→ ASSIGNMENT:
Each line of the entries below that holds "RPBE" is needed, copied in full.

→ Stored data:
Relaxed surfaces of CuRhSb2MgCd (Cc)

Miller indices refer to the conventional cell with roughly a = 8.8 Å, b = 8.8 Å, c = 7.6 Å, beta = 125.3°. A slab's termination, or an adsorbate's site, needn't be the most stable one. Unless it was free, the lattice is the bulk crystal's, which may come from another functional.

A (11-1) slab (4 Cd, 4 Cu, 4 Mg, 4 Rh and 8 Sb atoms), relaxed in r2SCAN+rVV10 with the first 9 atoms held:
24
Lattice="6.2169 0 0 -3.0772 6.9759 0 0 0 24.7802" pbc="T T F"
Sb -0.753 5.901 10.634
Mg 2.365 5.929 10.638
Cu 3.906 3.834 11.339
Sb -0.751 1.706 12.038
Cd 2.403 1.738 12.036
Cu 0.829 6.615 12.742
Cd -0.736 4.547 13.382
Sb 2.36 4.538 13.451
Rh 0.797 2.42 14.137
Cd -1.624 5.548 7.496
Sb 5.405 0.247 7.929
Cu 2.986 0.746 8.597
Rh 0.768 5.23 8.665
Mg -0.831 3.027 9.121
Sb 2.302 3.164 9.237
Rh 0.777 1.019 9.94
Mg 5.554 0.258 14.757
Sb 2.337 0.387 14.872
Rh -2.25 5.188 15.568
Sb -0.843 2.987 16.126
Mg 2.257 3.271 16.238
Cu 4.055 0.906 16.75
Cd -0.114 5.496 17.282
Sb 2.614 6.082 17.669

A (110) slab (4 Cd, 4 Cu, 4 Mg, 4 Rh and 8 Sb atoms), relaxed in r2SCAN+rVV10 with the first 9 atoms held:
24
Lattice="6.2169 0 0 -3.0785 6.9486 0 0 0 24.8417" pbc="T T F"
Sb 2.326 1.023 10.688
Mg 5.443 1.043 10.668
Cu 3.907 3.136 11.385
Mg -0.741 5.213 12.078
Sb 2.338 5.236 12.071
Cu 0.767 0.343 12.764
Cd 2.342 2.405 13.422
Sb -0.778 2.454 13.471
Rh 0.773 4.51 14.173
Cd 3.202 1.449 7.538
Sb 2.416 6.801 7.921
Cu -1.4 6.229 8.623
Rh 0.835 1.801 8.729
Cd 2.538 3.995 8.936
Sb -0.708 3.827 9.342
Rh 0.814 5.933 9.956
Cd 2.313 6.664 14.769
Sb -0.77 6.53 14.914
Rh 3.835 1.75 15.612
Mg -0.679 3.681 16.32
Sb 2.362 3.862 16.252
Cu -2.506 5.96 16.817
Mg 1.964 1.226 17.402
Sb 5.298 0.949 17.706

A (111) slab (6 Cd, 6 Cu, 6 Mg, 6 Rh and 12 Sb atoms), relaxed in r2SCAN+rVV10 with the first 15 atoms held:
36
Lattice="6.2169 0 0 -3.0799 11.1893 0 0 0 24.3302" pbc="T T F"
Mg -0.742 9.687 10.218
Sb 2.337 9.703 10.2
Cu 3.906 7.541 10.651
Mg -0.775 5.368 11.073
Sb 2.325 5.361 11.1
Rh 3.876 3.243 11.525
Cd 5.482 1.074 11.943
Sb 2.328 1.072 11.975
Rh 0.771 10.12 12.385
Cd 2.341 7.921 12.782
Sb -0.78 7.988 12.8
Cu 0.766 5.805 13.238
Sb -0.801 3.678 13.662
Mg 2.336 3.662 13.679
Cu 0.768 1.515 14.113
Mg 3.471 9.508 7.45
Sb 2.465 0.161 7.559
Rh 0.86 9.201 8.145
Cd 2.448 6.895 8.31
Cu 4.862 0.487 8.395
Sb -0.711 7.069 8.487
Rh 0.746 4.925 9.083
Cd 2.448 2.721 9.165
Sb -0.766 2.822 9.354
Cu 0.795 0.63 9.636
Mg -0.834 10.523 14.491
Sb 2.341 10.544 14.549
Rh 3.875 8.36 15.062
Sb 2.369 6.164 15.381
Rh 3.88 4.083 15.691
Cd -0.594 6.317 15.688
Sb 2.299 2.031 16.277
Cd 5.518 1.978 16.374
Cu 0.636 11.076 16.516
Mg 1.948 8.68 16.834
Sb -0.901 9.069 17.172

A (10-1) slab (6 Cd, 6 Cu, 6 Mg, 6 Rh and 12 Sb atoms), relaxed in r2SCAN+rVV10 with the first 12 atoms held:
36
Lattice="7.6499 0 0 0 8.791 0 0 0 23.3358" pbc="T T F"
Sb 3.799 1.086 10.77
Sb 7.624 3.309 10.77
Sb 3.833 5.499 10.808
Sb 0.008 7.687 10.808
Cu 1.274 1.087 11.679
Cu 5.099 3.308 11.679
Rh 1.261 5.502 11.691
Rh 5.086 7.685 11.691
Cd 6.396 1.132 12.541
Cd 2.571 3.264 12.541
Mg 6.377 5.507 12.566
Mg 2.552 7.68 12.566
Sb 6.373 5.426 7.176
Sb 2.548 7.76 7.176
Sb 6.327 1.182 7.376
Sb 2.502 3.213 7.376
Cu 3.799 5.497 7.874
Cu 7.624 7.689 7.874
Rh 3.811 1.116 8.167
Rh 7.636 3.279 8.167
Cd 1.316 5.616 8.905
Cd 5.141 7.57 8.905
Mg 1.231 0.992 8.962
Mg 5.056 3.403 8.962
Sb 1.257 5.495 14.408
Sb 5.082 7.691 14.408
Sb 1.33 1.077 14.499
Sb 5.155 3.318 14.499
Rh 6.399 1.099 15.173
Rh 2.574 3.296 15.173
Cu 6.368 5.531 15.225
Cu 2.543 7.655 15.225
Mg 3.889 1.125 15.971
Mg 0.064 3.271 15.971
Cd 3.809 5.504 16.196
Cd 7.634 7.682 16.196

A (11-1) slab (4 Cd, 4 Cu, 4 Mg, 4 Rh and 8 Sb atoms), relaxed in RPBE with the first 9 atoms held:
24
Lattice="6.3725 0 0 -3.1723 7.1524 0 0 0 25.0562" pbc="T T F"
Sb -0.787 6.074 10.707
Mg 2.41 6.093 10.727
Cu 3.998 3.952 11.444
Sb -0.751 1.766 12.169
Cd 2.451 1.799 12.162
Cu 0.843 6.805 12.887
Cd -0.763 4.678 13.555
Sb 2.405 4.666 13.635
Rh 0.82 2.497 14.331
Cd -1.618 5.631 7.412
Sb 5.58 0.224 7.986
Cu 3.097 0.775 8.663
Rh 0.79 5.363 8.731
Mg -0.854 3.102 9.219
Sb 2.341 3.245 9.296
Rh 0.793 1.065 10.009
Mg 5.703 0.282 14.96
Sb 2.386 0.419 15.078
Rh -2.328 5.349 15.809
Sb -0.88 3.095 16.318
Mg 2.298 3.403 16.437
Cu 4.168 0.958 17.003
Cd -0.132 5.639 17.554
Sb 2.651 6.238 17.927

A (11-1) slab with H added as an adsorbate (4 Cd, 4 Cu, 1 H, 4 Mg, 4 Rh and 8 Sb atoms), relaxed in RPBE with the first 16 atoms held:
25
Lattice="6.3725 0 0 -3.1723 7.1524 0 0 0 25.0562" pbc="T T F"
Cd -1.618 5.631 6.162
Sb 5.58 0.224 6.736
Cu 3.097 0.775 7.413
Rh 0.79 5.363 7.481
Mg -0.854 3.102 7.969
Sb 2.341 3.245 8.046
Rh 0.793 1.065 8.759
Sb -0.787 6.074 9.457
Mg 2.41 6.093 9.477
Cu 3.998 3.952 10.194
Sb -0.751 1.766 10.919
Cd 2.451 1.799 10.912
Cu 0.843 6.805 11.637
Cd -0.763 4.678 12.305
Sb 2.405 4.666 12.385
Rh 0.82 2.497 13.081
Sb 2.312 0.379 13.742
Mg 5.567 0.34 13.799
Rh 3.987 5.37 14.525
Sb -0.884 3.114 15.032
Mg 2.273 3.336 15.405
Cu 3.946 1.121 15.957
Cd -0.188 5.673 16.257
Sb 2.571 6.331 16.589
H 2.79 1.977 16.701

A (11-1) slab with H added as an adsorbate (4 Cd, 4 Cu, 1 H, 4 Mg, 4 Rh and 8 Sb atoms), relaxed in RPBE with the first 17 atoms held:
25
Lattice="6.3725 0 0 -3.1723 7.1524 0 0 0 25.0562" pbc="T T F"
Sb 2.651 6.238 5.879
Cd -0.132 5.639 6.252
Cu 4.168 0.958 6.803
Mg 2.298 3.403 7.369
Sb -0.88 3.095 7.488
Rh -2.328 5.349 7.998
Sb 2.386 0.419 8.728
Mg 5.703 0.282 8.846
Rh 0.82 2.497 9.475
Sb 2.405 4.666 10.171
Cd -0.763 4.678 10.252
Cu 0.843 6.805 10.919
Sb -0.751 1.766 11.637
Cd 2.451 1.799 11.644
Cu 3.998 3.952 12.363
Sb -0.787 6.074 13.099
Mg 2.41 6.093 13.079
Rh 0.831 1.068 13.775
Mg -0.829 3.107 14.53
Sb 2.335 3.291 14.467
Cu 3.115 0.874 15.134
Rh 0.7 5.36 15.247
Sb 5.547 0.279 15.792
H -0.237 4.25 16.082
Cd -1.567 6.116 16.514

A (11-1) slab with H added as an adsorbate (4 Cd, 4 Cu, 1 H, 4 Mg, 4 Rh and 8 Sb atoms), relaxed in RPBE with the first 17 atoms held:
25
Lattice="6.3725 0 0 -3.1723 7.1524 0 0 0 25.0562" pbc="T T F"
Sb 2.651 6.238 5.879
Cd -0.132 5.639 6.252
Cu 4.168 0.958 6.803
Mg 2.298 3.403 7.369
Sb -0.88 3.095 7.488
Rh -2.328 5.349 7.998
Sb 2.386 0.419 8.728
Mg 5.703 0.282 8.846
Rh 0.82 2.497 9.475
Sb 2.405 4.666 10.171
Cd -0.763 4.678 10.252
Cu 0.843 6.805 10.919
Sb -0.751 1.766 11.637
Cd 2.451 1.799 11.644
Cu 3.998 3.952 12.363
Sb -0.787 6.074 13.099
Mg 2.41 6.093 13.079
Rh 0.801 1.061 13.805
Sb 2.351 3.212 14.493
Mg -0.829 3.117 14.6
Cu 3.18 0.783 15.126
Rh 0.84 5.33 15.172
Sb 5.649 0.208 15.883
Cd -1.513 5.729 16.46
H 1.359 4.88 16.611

→ RESPONSE FOR THIS EXERCISE:
A (11-1) slab (4 Cd, 4 Cu, 4 Mg, 4 Rh and 8 Sb atoms), relaxed in RPBE with the first 9 atoms held:
A (11-1) slab with H added as an adsorbate (4 Cd, 4 Cu, 1 H, 4 Mg, 4 Rh and 8 Sb atoms), relaxed in RPBE with the first 16 atoms held:
A (11-1) slab with H added as an adsorbate (4 Cd, 4 Cu, 1 H, 4 Mg, 4 Rh and 8 Sb atoms), relaxed in RPBE with the first 17 atoms held:
A (11-1) slab with H added as an adsorbate (4 Cd, 4 Cu, 1 H, 4 Mg, 4 Rh and 8 Sb atoms), relaxed in RPBE with the first 17 atoms held:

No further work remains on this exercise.